- Task to carry out -
Produce an exact copy of the lines below, starting at the first and ending with the line containing "Rh 7.151 25.407 1.544".

- Entries supplied -
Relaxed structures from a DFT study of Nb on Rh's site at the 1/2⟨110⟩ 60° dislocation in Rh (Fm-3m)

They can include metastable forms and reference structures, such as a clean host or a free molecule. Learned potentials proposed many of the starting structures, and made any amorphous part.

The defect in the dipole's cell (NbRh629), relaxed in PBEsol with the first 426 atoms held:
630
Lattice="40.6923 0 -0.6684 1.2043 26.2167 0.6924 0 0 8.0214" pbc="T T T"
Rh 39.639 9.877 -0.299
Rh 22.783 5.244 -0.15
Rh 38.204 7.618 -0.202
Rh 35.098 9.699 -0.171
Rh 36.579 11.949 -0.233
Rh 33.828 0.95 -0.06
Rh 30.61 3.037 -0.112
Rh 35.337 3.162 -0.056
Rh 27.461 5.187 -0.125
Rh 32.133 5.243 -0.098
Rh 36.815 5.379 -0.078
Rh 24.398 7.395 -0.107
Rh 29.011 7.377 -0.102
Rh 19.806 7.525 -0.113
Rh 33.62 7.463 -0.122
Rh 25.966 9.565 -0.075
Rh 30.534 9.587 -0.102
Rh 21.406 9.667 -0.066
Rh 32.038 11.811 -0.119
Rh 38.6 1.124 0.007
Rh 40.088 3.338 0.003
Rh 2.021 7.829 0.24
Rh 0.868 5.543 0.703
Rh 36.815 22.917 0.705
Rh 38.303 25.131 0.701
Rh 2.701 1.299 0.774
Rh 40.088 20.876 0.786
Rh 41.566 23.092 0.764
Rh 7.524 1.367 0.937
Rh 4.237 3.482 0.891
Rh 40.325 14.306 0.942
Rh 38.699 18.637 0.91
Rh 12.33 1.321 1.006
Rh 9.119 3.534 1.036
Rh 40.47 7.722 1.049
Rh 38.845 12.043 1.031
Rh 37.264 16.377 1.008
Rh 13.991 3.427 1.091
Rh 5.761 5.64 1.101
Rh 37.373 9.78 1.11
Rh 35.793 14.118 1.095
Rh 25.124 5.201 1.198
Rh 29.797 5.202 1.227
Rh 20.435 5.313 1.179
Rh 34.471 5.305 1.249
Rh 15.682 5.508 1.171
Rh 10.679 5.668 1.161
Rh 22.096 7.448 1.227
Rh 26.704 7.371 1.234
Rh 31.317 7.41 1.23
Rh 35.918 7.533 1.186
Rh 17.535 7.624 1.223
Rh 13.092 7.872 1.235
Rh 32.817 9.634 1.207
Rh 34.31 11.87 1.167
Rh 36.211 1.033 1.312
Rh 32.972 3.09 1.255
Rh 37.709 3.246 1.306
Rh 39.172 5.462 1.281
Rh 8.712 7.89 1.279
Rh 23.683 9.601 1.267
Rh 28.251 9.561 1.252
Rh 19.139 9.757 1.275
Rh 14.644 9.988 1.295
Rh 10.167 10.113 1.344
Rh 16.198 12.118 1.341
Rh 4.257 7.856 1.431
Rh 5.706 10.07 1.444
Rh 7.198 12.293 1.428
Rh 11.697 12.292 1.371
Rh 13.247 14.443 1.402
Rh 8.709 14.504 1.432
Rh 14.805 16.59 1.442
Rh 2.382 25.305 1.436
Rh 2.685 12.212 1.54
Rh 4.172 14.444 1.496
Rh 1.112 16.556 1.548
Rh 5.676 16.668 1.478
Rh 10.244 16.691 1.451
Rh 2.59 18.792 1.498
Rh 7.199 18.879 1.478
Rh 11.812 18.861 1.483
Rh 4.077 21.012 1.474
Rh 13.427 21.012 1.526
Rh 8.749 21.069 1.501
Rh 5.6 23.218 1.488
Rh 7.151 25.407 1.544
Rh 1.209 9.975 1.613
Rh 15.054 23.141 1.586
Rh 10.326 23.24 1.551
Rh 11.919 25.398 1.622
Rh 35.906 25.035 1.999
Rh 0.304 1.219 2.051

- Reply to the exercise -
Relaxed structures from a DFT study of Nb on Rh's site at the 1/2⟨110⟩ 60° dislocation in Rh (Fm-3m)

They can include metastable forms and reference structures, such as a clean host or a free molecule. Learned potentials proposed many of the starting structures, and made any amorphous part.

The defect in the dipole's cell (NbRh629), relaxed in PBEsol with the first 426 atoms held:
630
Lattice="40.6923 0 -0.6684 1.2043 26.2167 0.6924 0 0 8.0214" pbc="T T T"
Rh 39.639 9.877 -0.299
Rh 22.783 5.244 -0.15
Rh 38.204 7.618 -0.202
Rh 35.098 9.699 -0.171
Rh 36.579 11.949 -0.233
Rh 33.828 0.95 -0.06
Rh 30.61 3.037 -0.112
Rh 35.337 3.162 -0.056
Rh 27.461 5.187 -0.125
Rh 32.133 5.243 -0.098
Rh 36.815 5.379 -0.078
Rh 24.398 7.395 -0.107
Rh 29.011 7.377 -0.102
Rh 19.806 7.525 -0.113
Rh 33.62 7.463 -0.122
Rh 25.966 9.565 -0.075
Rh 30.534 9.587 -0.102
Rh 21.406 9.667 -0.066
Rh 32.038 11.811 -0.119
Rh 38.6 1.124 0.007
Rh 40.088 3.338 0.003
Rh 2.021 7.829 0.24
Rh 0.868 5.543 0.703
Rh 36.815 22.917 0.705
Rh 38.303 25.131 0.701
Rh 2.701 1.299 0.774
Rh 40.088 20.876 0.786
Rh 41.566 23.092 0.764
Rh 7.524 1.367 0.937
Rh 4.237 3.482 0.891
Rh 40.325 14.306 0.942
Rh 38.699 18.637 0.91
Rh 12.33 1.321 1.006
Rh 9.119 3.534 1.036
Rh 40.47 7.722 1.049
Rh 38.845 12.043 1.031
Rh 37.264 16.377 1.008
Rh 13.991 3.427 1.091
Rh 5.761 5.64 1.101
Rh 37.373 9.78 1.11
Rh 35.793 14.118 1.095
Rh 25.124 5.201 1.198
Rh 29.797 5.202 1.227
Rh 20.435 5.313 1.179
Rh 34.471 5.305 1.249
Rh 15.682 5.508 1.171
Rh 10.679 5.668 1.161
Rh 22.096 7.448 1.227
Rh 26.704 7.371 1.234
Rh 31.317 7.41 1.23
Rh 35.918 7.533 1.186
Rh 17.535 7.624 1.223
Rh 13.092 7.872 1.235
Rh 32.817 9.634 1.207
Rh 34.31 11.87 1.167
Rh 36.211 1.033 1.312
Rh 32.972 3.09 1.255
Rh 37.709 3.246 1.306
Rh 39.172 5.462 1.281
Rh 8.712 7.89 1.279
Rh 23.683 9.601 1.267
Rh 28.251 9.561 1.252
Rh 19.139 9.757 1.275
Rh 14.644 9.988 1.295
Rh 10.167 10.113 1.344
Rh 16.198 12.118 1.341
Rh 4.257 7.856 1.431
Rh 5.706 10.07 1.444
Rh 7.198 12.293 1.428
Rh 11.697 12.292 1.371
Rh 13.247 14.443 1.402
Rh 8.709 14.504 1.432
Rh 14.805 16.59 1.442
Rh 2.382 25.305 1.436
Rh 2.685 12.212 1.54
Rh 4.172 14.444 1.496
Rh 1.112 16.556 1.548
Rh 5.676 16.668 1.478
Rh 10.244 16.691 1.451
Rh 2.59 18.792 1.498
Rh 7.199 18.879 1.478
Rh 11.812 18.861 1.483
Rh 4.077 21.012 1.474
Rh 13.427 21.012 1.526
Rh 8.749 21.069 1.501
Rh 5.6 23.218 1.488
Rh 7.151 25.407 1.544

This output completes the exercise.